**How to complete this task**.
Once you find the line containing "As-Sb-Se (19 at.%" in the data below, copy it and each following line exactly, up to and including the line containing "Hf-Ta-Al-O (cation ratio", and nothing else.

Collected data:
┄┄┄┄┄┄┄┄┄┄
{"formula": "non-crystalline Zn-Al-In-O (cation ratio Zn:Al:In = 39:32:29)", "xc": "ML-r2SCAN+rVV10", "remark": "a learned potential made the glass", "density [g cm⁻³]": 5.20}
{"formula": "non-crystalline Ge-Se-S (22 at.% Se and 18 at.% S, balance Ge)", "xc": "ML-r2SCAN+rVV10", "remark": "a learned potential made the glass", "density [g cm⁻³]": 4.50}
{"formula": "amorphous Se60Ca29Y11 oxide", "xc": "ML-r2SCAN+rVV10", "remark": "a learned potential made the glass", "density [g cm⁻³]": 4.08}
{"formula": "non-crystalline As-Sb-Se (19 at.% Sb and 9 at.% Se, balance As)", "xc": "ML-r2SCAN+rVV10", "remark": "a learned potential made the glass", "density [g cm⁻³]": 5.19}
{"formula": "non-crystalline B-Ge-Si-Zn-O (cation ratio B:Ge:Si:Zn = 61:17:17:5)", "xc": "ML-r2SCAN+rVV10", "remark": "a learned potential made the glass", "density [g cm⁻³]": 2.41}
{"formula": "non-crystalline (Ga₀.₈₂Al₀.₁₁B₀.₀₇)₂O₃", "xc": "ML-r2SCAN+rVV10", "remark": "a learned potential made the glass", "density [g cm⁻³]": 4.84}
{"formula": "non-crystalline Si-Zn-Al-Na-O (cation ratio Si:Zn:Al:Na = 51:22:18:9)", "xc": "ML-r2SCAN+rVV10", "remark": "a learned potential made the glass", "density [g cm⁻³]": 2.90}
{"formula": "amorphous Ti85Si15 oxide", "xc": "ML-r2SCAN+rVV10", "remark": "a learned potential made the glass", "density [g cm⁻³]": 3.62}
{"formula": "non-crystalline Hf-Ta-Al-O (cation ratio Hf:Ta:Al = 56:42:2)", "xc": "ML-r2SCAN+rVV10", "remark": "a learned potential made the glass", "density [g cm⁻³]": 8.64}
{"formula": "amorphous Si46Al39Zr15 oxynitride with 9% N", "xc": "ML-r2SCAN+rVV10", "remark": "a learned potential made the glass", "density [g cm⁻³]": 3.12}
{"formula": "non-crystalline Se-Ga-Sb-As (38 at.% Ga, 11 at.% Sb and 9 at.% As, balance Se)", "xc": "ML-r2SCAN+rVV10", "remark": "a learned potential made the glass", "density [g cm⁻³]": 5.07}
{"formula": "non-crystalline Si-B-Zr-Ti-O (cation ratio Si:B:Zr:Ti = 55:23:17:5)", "xc": "ML-r2SCAN+rVV10", "remark": "a learned potential made the glass", "density [g cm⁻³]": 2.69}
{"formula": "non-crystalline Hf₂₆.₈Al₇.₄Zr₁.₁O₆₀.₉N₃.₉", "xc": "ML-r2SCAN+rVV10", "remark": "a learned potential made the glass", "density [g cm⁻³]": 8.46}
┄┄┄┄┄┄┄┄┄┄
**Answer**.
{"formula": "non-crystalline As-Sb-Se (19 at.% Sb and 9 at.% Se, balance As)", "xc": "ML-r2SCAN+rVV10", "remark": "a learned potential made the glass", "density [g cm⁻³]": 5.19}
{"formula": "non-crystalline B-Ge-Si-Zn-O (cation ratio B:Ge:Si:Zn = 61:17:17:5)", "xc": "ML-r2SCAN+rVV10", "remark": "a learned potential made the glass", "density [g cm⁻³]": 2.41}
{"formula": "non-crystalline (Ga₀.₈₂Al₀.₁₁B₀.₀₇)₂O₃", "xc": "ML-r2SCAN+rVV10", "remark": "a learned potential made the glass", "density [g cm⁻³]": 4.84}
{"formula": "non-crystalline Si-Zn-Al-Na-O (cation ratio Si:Zn:Al:Na = 51:22:18:9)", "xc": "ML-r2SCAN+rVV10", "remark": "a learned potential made the glass", "density [g cm⁻³]": 2.90}
{"formula": "amorphous Ti85Si15 oxide", "xc": "ML-r2SCAN+rVV10", "remark": "a learned potential made the glass", "density [g cm⁻³]": 3.62}
{"formula": "non-crystalline Hf-Ta-Al-O (cation ratio Hf:Ta:Al = 56:42:2)", "xc": "ML-r2SCAN+rVV10", "remark": "a learned potential made the glass", "density [g cm⁻³]": 8.64}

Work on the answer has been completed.